> Brief: Send back every line of the data exactly.

Items from a data source:
---------------

Computed values

compound & symmetry & system & theory & result \\
\hline
NbNiB$_2$(101) surface & Pnma & no spin & DFT (r2SCAN) & work function 4.42 eV \\
LaRh$_4$H$_6$ & P$\bar{6}$m2 & - & DFT (r2SCAN) & net moment 0.00 μB/atom \\
RbScF$_4$ & P4/mmm & - & r2SCAN+rVV10 & net moment 0.00 μB/atom \\
ScZr$_3$Fe$_8$ & R3m & - & DFT (r2SCAN) & root-mean-square Fermi velocity 3.47 10⁵ m/s; excess of the majority spin's squared plasma frequency over the minority's 1.9 eV² \\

Computed values

LAK on r2SCAN geometries predicts that a Ga atom (bonded to 4 O; to 5 O without the defect; 2.26 Å from the defect) at an O vacancy (charge +2; the missing O was bonded to 2 Ga and 1 Zn; nearest metals Zn at 1.6 Å, Ga at 2.3 Å, Ga at 2.3 Å, Ga at 2.6 Å and Ga at 3.2 Å) in amorphous InGaZnO<sub>4</sub> (remark: such values missed their lab check; a learned potential made the glass) has a nuclear quadrupole coupling constant C_Q of ⁷¹Ga of 24.4 MHz.

LAK on r2SCAN geometries predicts that a Ga atom (bonded to 5 O; 3.56 Å from the defect) at an O vacancy holding one H (charge +1; as H on metal; the missing O was bonded to 3 Ga; nearest metals Ga at 1.7 Å, Ga at 1.9 Å, Ga at 2.5 Å, Ga at 3.1 Å and Ga at 3.5 Å) in amorphous Ga<sub>2</sub>O<sub>3</sub> (remark: such values missed their lab check; a learned potential made the glass) has a nuclear quadrupole coupling constant C_Q of ⁷¹Ga of -12.4 MHz.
We ran RPBE on adsorbed Ni cluster of size n = 2 on Cu(100) (lowest-energy geometry found, no chemical reaction with the support) (remark: the same calculation in r2SCAN+rVV10 missed its lab check) and found that its island binding energy per atom with respect to well-separated adatoms (> 0 if bound) is 0.22 eV, its energy required to detach a single atom from the cluster onto the bare surface as an isolated adatom is 0.45 eV, its E_form per atom (vs. bulk metal) is 0.95 eV and its binding energy per atom relative to free atoms (positive = bound) is 3.18 eV.
When Pt/β-Si3N4(0001) (single adatom, clean surface) (without surface reaction) is calculated with r2SCAN+rVV10 (remark: this method missed its lab check; the surface is metastable, as it has a lower form), the −E_ads, relative to the free atom (positive for stable adsorption) is 5.59 eV.
When B32 LiCd (relaxed using the r2SCAN functional) is calculated with PBEsol + Boltzmann transport with a constant mean free path (remark: the same calculation in r2SCAN missed its lab check), the apparent carrier conc. n_Hall at 295 K (from magnitude of avg. RH) is 9.53 ×10²² cm⁻³ and the Hall mobility at 295 K divided by the mean free path in nm is 0.644 cm2/V·s.
We ran optB88-vdW//rev-vdW-DF2 on the reaction RuO(EtCp)* → Ru(EtCp)* + O* on Ru(0001) (remark: this method puts whole depositions too far uphill) and found that its ΔE_rxn (species adsorbed separately) is -0.61 eV.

Simulation summary

Eu5In2Sb6 (space group Pbam) by r2SCAN+rVV10 => interband imaginary permittivity ε″ at 3 eV 17, interband imaginary permittivity ε″ at 5 eV 8.0
cubic HfTcCoSn (space group F$\bar{4}$3m) by r²SCAN => interband imaginary permittivity ε″ at 3 eV 12, interband imaginary permittivity ε″ at 5 eV 12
We ran r²SCAN+rVV10 on single Mg atom on free-standing monolayer 1H-WSe2 with one Se of the top layer substituted by O (adatom arriving from the upper side, at its relaxed position) (remark: this method missed its lab check) and found that its Δz from the sheet mid-plane (positive upward) is 3.15 Å. When single Ni atom on freestanding 1H-MoS2 monolayer with two adjacent S vacancies in the top S layer (adatom arriving from the upper side, at its relaxed position) is calculated with r²SCAN+rVV10 (remark: this method missed its lab check), the Δz from the sheet mid-plane (positive upward) is 1.69 Å.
Calculated properties

At the SevenNet-0 (machine-learned potential) level, Pd12Nb3Ti (space group P-3m1) shows a B0 of 190 GPa.
At the MACE-MPA-0 (machine-learned potential) level, WTi2O6 (space group C2) (remark: doubtful: it relaxed to a cell whose proportions differ from the given one's by over 8%) shows a B0 of 44 GPa.
At the PBEsol level, Tl5FeY (space group I4/mmm) shows a B0 of 60 GPa.
At the PBEsol level, W4NiGaS8 (space group F-43m) shows a B0 of 148 GPa.
At the MACE-MPA-0 (machine-learned potential) level, Zn5CdCuO7 (space group R3m) shows a B0 of 119 GPa.
According to PET-OMat-S (machine-learned potential), TaFeSr2O6 (space group P4/mmm) has a B0 of 152 GPa.
According to r2SCAN, Al5Ag2Ta (space group I4/mmm) has a B0 of 103 GPa.
According to r2SCAN, HgK2Rb2P2 (space group R-3m) has a B0 of 17 GPa.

Calculated properties

Formula & Case & Method & Remark & Initial-state energy relative to the isolated neutral site and gas-phase H$_2$ [eV] & Transition-state energy, E$_{TS}$, with the bare neutral site and H$_2$ in the gas phase as the energy zero [eV] & Energy of the final state with respect to the neutral site plus free H$_2$ [eV] \\
\hline
an O vacancy near the interface of amorphous Al2O3 on amorphous InGaZnO4 & 1.4 Å into the amorphous Al2O3 from interface 2, total charge 0, reaction: the O vacancy + H2 → 2 H on its cations & HISS & one path at one site in one model; not checked against measurements & 0.30 & 1.70 & -0.54 \\
oxygen vacancy near the a-HfO$_2$/a-Al$_2$O$_3$ interface & 5.0 Å into the amorphous Al2O3 from interface 1, total charge 0, reaction: the O vacancy + H2 → 2 H on its cations & r²SCAN & one path at one site in one model; may include a change elsewhere in the stack; not checked against measurements & 2.78 & 3.30 & -0.38 \\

---------------

> Response below:
Computed values

compound & symmetry & system & theory & result \\
\hline
NbNiB$_2$(101) surface & Pnma & no spin & DFT (r2SCAN) & work function 4.42 eV \\
LaRh$_4$H$_6$ & P$\bar{6}$m2 & - & DFT (r2SCAN) & net moment 0.00 μB/atom \\
RbScF$_4$ & P4/mmm & - & r2SCAN+rVV10 & net moment 0.00 μB/atom \\
ScZr$_3$Fe$_8$ & R3m & - & DFT (r2SCAN) & root-mean-square Fermi velocity 3.47 10⁵ m/s; excess of the majority spin's squared plasma frequency over the minority's 1.9 eV² \\

Computed values

LAK on r2SCAN geometries predicts that a Ga atom (bonded to 4 O; to 5 O without the defect; 2.26 Å from the defect) at an O vacancy (charge +2; the missing O was bonded to 2 Ga and 1 Zn; nearest metals Zn at 1.6 Å, Ga at 2.3 Å, Ga at 2.3 Å, Ga at 2.6 Å and Ga at 3.2 Å) in amorphous InGaZnO<sub>4</sub> (remark: such values missed their lab check; a learned potential made the glass) has a nuclear quadrupole coupling constant C_Q of ⁷¹Ga of 24.4 MHz.

LAK on r2SCAN geometries predicts that a Ga atom (bonded to 5 O; 3.56 Å from the defect) at an O vacancy holding one H (charge +1; as H on metal; the missing O was bonded to 3 Ga; nearest metals Ga at 1.7 Å, Ga at 1.9 Å, Ga at 2.5 Å, Ga at 3.1 Å and Ga at 3.5 Å) in amorphous Ga<sub>2</sub>O<sub>3</sub> (remark: such values missed their lab check; a learned potential made the glass) has a nuclear quadrupole coupling constant C_Q of ⁷¹Ga of -12.4 MHz.
We ran RPBE on adsorbed Ni cluster of size n = 2 on Cu(100) (lowest-energy geometry found, no chemical reaction with the support) (remark: the same calculation in r2SCAN+rVV10 missed its lab check) and found that its island binding energy per atom with respect to well-separated adatoms (> 0 if bound) is 0.22 eV, its energy required to detach a single atom from the cluster onto the bare surface as an isolated adatom is 0.45 eV, its E_form per atom (vs. bulk metal) is 0.95 eV and its binding energy per atom relative to free atoms (positive = bound) is 3.18 eV.
When Pt/β-Si3N4(0001) (single adatom, clean surface) (without surface reaction) is calculated with r2SCAN+rVV10 (remark: this method missed its lab check; the surface is metastable, as it has a lower form), the −E_ads, relative to the free atom (positive for stable adsorption) is 5.59 eV.
When B32 LiCd (relaxed using the r2SCAN functional) is calculated with PBEsol + Boltzmann transport with a constant mean free path (remark: the same calculation in r2SCAN missed its lab check), the apparent carrier conc. n_Hall at 295 K (from magnitude of avg. RH) is 9.53 ×10²² cm⁻³ and the Hall mobility at 295 K divided by the mean free path in nm is 0.644 cm2/V·s.
We ran optB88-vdW//rev-vdW-DF2 on the reaction RuO(EtCp)* → Ru(EtCp)* + O* on Ru(0001) (remark: this method puts whole depositions too far uphill) and found that its ΔE_rxn (species adsorbed separately) is -0.61 eV.

Simulation summary

Eu5In2Sb6 (space group Pbam) by r2SCAN+rVV10 => interband imaginary permittivity ε″ at 3 eV 17, interband imaginary permittivity ε″ at 5 eV 8.0
cubic HfTcCoSn (space group F$\bar{4}$3m) by r²SCAN => interband imaginary permittivity ε″ at 3 eV 12, interband imaginary permittivity ε″ at 5 eV 12
We ran r²SCAN+rVV10 on single Mg atom on free-standing monolayer 1H-WSe2 with one Se of the top layer substituted by O (adatom arriving from the upper side, at its relaxed position) (remark: this method missed its lab check) and found that its Δz from the sheet mid-plane (positive upward) is 3.15 Å. When single Ni atom on freestanding 1H-MoS2 monolayer with two adjacent S vacancies in the top S layer (adatom arriving from the upper side, at its relaxed position) is calculated with r²SCAN+rVV10 (remark: this method missed its lab check), the Δz from the sheet mid-plane (positive upward) is 1.69 Å.
Calculated properties

At the SevenNet-0 (machine-learned potential) level, Pd12Nb3Ti (space group P-3m1) shows a B0 of 190 GPa.
At the MACE-MPA-0 (machine-learned potential) level, WTi2O6 (space group C2) (remark: doubtful: it relaxed to a cell whose proportions differ from the given one's by over 8%) shows a B0 of 44 GPa.
At the PBEsol level, Tl5FeY (space group I4/mmm) shows a B0 of 60 GPa.
At the PBEsol level, W4NiGaS8 (space group F-43m) shows a B0 of 148 GPa.
At the MACE-MPA-0 (machine-learned potential) level, Zn5CdCuO7 (space group R3m) shows a B0 of 119 GPa.
According to PET-OMat-S (machine-learned potential), TaFeSr2O6 (space group P4/mmm) has a B0 of 152 GPa.
According to r2SCAN, Al5Ag2Ta (space group I4/mmm) has a B0 of 103 GPa.
According to r2SCAN, HgK2Rb2P2 (space group R-3m) has a B0 of 17 GPa.

Calculated properties

Formula & Case & Method & Remark & Initial-state energy relative to the isolated neutral site and gas-phase H$_2$ [eV] & Transition-state energy, E$_{TS}$, with the bare neutral site and H$_2$ in the gas phase as the energy zero [eV] & Energy of the final state with respect to the neutral site plus free H$_2$ [eV] \\
\hline
an O vacancy near the interface of amorphous Al2O3 on amorphous InGaZnO4 & 1.4 Å into the amorphous Al2O3 from interface 2, total charge 0, reaction: the O vacancy + H2 → 2 H on its cations & HISS & one path at one site in one model; not checked against measurements & 0.30 & 1.70 & -0.54 \\
oxygen vacancy near the a-HfO$_2$/a-Al$_2$O$_3$ interface & 5.0 Å into the amorphous Al2O3 from interface 1, total charge 0, reaction: the O vacancy + H2 → 2 H on its cations & r²SCAN & one path at one site in one model; may include a change elsewhere in the stack; not checked against measurements & 2.78 & 3.30 & -0.38 \\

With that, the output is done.